Exercise details:
In the records below, find each line holding the word "r²SCAN" and copy it.

***** Records *****

{"formula": "tetragonal zirconium niobium copper germanide (ZrNbCu2Ge4)", "sg": "P4mm", "xc": "r²SCAN", "C_abs/V of a small sphere in water (400–700 nm) [μm²/μm³]": 11, "C_abs/V of a small sphere in water (700–1350 nm) [μm²/μm³]": 3.2}
{"formula": "RbAg3Zn4F12", "sg": "Im-3", "xc": "r²SCAN", "E above hull [meV/atom]": 4, "cohesive energy [eV atom⁻¹]": 3.51, "density [g/cm³]": 5.84}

Simulation summary

Q: What does PBEsol give for MgAg2MnO4 (P2/m)?
A: The net magnetic moment μ is 0.38 μB per atom.

Task: estimate the PBEsol+SOC result for TaCr2AlC2 (P63/mmc).
Answer: net magnetic moment μ 0.46 μB per atom

Task: estimate the r²SCAN result for Mn2MoN (R3m).
Answer: net magnetic moment μ 1.10 μB per atom

Q: What does PBEsol give for MnTiO3 (Pnma) (remark: not the ground state)?
A: The net magnetic moment μ is 1.00 μB per atom.

Task: estimate the HSE06 result for BaSrZrMnO6 (F-43m) (up-up-down magnetic order).
Answer: net magnetic moment μ 0.10 μB per atom

Task: estimate the r²SCAN result for Pt2PdMn3 (P3m1) (remark: not the ground state).
Answer: net magnetic moment μ 2.15 μB per atom

Task: estimate the HSE06 result for Ni3Au (P63/mmc) (in the unit cell of Ni3In).
Answer: net magnetic moment μ 0.72 μB per atom
When unstrained Ni0.75Au0.25 (alloy, Fm-3m) is measured, the saturation moment per atom is 0.32 μB (quenched solid solution, from saturation magnetisation extrapolated to 0 K).

Task: estimate the N12 result for MnIr3Al2 (P-3m1) (spins up-up-down-down).
Answer: net magnetic moment μ 0.00 μB per atom

Q: What does HSE06+D3(BJ) give for AgCoCl3 (Cmc21)?
A: The net magnetic moment μ is 0.60 μB per atom.

Task: estimate the HSE12s result for MgV5O12 (C2) (+2% uniaxial strain along [100]).
Answer: net magnetic moment μ 0.17 μB per atom

Task: estimate the r2SCAN+rVV10 result for FePdNi (P-6m2).
Answer: net magnetic moment μ 1.33 μB per atom

Q: What does r²SCAN give for Ni3In (Pm-3m) (+4.5% shear strain between [001] and [110])?
A: The net magnetic moment μ is 0.23 μB per atom.

Task: estimate the EV93 result for YZr2Co3 (P4/mmm) (remark: doubtful).
Answer: net magnetic moment μ 0.36 μB per atom

Q: What does r²SCAN give for Fe4Ni3 (I4/mmm)?
A: The net magnetic moment μ is 1.88 μB per atom.

Task: estimate the PBEsol result for RuCu2Pt2Pd4 (Imm2).
Answer: net magnetic moment μ 0.28 μB per atom

Q: What does r²SCAN give for Y5CoHg4 (P4/mmm)?
A: The net magnetic moment μ is 0.07 μB per atom.

Q: What does HSEsol give for MnAgIn2Te4 (I-42m) (+3% biaxial (001) strain at constant perpendicular cell length)?
A: The net magnetic moment μ is 0.51 μB per atom.

Task: estimate the HSEsol result for CoPtAs (F-43m).
Answer: net magnetic moment μ 0.49 μB per atom

Task: estimate the revTPSS result for Cs2LiCrH6 (P-3m1) (in the ferromagnetic phase).
Answer: net magnetic moment μ 0.30 μB per atom

Task: estimate the r²SCAN result for Ni5Cu7 (P3m1) (ε_biax = +1.2% in the (0001) plane) (remark: doubtful: the run may have ended in a false, metastable or unconverged electronic or spin state).
Answer: net magnetic moment μ 0.19 μB per atom

Q: What does PBEsol give for Sr2MnNbO6 (Fm-3m)?
A: The net magnetic moment μ is 0.20 μB per atom.

Task: estimate the PBEsol result for MgMn4S3Se2 (R3m) (remark: not the ground state).
Answer: net magnetic moment μ 1.97 μB per atom

Q: What does LDA give for MnRhTe (F-43m)?
A: The net magnetic moment μ is 1.33 μB per atom.

Q: What does PBEsol give for TlNiAlF6 (P312) (ε_biax = +1.2% in the (0001) plane)?
A: The net magnetic moment μ is 0.22 μB per atom.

*****

Written reply:
{"formula": "tetragonal zirconium niobium copper germanide (ZrNbCu2Ge4)", "sg": "P4mm", "xc": "r²SCAN", "C_abs/V of a small sphere in water (400–700 nm) [μm²/μm³]": 11, "C_abs/V of a small sphere in water (700–1350 nm) [μm²/μm³]": 3.2}
{"formula": "RbAg3Zn4F12", "sg": "Im-3", "xc": "r²SCAN", "E above hull [meV/atom]": 4, "cohesive energy [eV atom⁻¹]": 3.51, "density [g/cm³]": 5.84}
Task: estimate the r²SCAN result for Mn2MoN (R3m).
Task: estimate the r²SCAN result for Pt2PdMn3 (P3m1) (remark: not the ground state).
Q: What does r²SCAN give for Ni3In (Pm-3m) (+4.5% shear strain between [001] and [110])?
Q: What does r²SCAN give for Fe4Ni3 (I4/mmm)?
Q: What does r²SCAN give for Y5CoHg4 (P4/mmm)?
Task: estimate the r²SCAN result for Ni5Cu7 (P3m1) (ε_biax = +1.2% in the (0001) plane) (remark: doubtful: the run may have ended in a false, metastable or unconverged electronic or spin state).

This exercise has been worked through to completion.